→ **Problem**
When the line with "[r2SCAN meta-GGA] PtCu4" appears below, start repeating lines exactly, and keep going through the line with "[MACE-MPA-0 (machine-learned potential)]"; add nothing outside that span.

→ **Information supplied**
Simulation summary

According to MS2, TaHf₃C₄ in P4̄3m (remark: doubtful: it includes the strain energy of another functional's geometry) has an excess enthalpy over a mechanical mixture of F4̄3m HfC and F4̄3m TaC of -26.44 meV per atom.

==

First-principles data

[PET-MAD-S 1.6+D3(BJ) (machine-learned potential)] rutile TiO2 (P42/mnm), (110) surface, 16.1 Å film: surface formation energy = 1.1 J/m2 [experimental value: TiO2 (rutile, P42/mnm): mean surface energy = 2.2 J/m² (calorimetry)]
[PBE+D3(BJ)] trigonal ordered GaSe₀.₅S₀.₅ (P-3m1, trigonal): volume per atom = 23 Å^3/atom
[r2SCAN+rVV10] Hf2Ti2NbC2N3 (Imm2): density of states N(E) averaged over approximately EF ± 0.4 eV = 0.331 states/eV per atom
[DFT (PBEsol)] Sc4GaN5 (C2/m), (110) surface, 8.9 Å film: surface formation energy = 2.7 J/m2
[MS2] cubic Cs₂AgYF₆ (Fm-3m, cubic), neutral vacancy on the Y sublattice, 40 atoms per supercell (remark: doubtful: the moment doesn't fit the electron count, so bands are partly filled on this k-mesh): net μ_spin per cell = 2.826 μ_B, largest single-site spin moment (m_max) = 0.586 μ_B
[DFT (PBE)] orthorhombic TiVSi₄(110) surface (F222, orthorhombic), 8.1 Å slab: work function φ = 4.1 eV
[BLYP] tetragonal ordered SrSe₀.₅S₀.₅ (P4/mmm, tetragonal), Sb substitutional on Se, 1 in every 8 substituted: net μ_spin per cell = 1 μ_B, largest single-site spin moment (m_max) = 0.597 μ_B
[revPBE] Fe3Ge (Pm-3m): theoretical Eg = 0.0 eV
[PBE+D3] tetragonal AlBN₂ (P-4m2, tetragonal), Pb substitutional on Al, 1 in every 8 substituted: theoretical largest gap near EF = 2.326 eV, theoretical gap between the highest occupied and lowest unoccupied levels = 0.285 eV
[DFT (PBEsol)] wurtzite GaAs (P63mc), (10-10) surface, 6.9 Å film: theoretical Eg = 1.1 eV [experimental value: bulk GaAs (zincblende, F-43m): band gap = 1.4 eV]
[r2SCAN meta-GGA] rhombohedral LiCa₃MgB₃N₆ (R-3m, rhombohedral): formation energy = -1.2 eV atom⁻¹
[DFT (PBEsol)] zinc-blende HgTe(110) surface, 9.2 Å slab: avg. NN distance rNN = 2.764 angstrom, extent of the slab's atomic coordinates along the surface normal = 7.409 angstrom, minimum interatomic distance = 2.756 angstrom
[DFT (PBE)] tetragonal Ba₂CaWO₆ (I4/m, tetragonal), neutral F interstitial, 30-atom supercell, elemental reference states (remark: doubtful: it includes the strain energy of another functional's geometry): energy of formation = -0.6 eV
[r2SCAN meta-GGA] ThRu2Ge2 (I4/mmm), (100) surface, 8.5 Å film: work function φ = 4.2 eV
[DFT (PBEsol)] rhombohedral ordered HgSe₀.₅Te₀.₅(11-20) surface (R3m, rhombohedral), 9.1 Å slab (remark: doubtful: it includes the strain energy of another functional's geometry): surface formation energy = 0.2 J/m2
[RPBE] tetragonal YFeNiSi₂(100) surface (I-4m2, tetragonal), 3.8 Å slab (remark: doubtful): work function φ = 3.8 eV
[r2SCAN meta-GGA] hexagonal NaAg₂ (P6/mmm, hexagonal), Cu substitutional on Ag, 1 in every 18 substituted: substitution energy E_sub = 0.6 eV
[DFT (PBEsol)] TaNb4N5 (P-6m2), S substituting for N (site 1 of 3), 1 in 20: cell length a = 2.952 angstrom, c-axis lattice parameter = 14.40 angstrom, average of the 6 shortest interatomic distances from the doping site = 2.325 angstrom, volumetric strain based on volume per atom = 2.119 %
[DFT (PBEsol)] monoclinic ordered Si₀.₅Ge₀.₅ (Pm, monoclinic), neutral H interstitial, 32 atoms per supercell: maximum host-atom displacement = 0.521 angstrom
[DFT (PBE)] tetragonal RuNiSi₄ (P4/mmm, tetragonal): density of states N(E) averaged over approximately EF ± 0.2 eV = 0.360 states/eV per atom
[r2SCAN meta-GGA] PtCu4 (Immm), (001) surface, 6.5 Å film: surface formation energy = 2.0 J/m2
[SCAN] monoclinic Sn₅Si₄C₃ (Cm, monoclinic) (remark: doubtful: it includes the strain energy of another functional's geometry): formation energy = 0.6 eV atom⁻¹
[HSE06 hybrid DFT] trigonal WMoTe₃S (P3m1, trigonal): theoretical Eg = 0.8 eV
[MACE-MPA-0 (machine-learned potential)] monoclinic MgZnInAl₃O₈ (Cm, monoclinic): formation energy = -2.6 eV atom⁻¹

→ **Exercise output**
[r2SCAN meta-GGA] PtCu4 (Immm), (001) surface, 6.5 Å film: surface formation energy = 2.0 J/m2
[SCAN] monoclinic Sn₅Si₄C₃ (Cm, monoclinic) (remark: doubtful: it includes the strain energy of another functional's geometry): formation energy = 0.6 eV atom⁻¹
[HSE06 hybrid DFT] trigonal WMoTe₃S (P3m1, trigonal): theoretical Eg = 0.8 eV
[MACE-MPA-0 (machine-learned potential)] monoclinic MgZnInAl₃O₈ (Cm, monoclinic): formation energy = -2.6 eV atom⁻¹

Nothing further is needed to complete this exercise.